** Exercise goal **
The line containing "GaAs (gallium(III) arsenide)" marks the end; copy exactly all lines from the start of the material up to and including it.

** Data extract **
────

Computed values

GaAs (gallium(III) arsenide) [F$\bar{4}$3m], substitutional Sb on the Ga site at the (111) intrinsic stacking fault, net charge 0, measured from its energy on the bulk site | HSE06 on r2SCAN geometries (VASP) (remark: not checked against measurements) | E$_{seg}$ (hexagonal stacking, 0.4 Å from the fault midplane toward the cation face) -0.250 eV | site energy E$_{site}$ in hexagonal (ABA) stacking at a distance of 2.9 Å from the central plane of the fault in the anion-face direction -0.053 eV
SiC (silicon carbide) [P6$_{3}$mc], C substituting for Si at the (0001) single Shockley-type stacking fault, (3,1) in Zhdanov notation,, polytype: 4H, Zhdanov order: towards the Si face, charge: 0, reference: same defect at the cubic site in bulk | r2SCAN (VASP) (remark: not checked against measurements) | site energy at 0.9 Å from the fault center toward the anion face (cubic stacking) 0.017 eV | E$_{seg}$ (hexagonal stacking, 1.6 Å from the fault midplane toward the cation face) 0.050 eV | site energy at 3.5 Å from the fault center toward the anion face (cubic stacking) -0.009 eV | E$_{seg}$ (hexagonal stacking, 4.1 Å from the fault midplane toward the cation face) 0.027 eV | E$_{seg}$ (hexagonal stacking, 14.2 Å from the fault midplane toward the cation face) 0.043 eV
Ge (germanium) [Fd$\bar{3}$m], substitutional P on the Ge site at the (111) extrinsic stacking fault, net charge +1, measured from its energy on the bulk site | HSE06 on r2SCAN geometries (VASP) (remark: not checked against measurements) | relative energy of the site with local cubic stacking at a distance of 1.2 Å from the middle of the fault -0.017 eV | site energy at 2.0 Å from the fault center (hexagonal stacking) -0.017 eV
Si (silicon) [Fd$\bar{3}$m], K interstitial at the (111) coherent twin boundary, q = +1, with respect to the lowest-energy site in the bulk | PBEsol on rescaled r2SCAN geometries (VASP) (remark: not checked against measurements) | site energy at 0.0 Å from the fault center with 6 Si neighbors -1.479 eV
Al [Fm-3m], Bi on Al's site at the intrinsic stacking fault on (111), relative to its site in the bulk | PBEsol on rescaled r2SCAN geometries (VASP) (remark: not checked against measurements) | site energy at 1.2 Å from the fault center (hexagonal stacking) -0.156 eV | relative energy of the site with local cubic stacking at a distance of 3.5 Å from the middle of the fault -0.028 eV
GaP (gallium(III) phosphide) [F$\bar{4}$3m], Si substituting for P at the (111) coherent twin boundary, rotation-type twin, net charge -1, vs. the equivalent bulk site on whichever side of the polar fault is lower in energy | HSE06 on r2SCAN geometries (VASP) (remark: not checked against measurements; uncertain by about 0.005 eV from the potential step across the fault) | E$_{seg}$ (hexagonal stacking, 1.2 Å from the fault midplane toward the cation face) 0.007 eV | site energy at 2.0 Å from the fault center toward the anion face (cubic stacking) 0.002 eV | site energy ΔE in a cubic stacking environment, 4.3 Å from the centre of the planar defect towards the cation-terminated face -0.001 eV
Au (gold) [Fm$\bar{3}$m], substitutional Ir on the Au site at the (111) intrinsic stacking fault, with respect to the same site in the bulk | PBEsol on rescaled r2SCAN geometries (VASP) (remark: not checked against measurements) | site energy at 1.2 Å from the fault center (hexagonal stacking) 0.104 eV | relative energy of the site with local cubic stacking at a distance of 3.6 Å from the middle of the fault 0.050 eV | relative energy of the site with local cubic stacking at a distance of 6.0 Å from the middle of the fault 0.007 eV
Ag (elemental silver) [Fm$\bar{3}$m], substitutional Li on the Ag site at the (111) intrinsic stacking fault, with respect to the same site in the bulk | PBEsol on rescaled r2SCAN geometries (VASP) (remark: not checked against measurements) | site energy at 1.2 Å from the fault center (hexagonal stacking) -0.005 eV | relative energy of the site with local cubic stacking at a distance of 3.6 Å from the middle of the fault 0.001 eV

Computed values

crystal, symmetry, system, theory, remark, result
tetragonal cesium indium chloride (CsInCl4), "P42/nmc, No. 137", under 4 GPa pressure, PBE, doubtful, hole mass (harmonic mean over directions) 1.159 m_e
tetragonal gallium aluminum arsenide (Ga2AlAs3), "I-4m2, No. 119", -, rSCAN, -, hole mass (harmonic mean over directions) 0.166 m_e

────

** Response **
Computed values

GaAs (gallium(III) arsenide) [F$\bar{4}$3m], substitutional Sb on the Ga site at the (111) intrinsic stacking fault, net charge 0, measured from its energy on the bulk site | HSE06 on r2SCAN geometries (VASP) (remark: not checked against measurements) | E$_{seg}$ (hexagonal stacking, 0.4 Å from the fault midplane toward the cation face) -0.250 eV | site energy E$_{site}$ in hexagonal (ABA) stacking at a distance of 2.9 Å from the central plane of the fault in the anion-face direction -0.053 eV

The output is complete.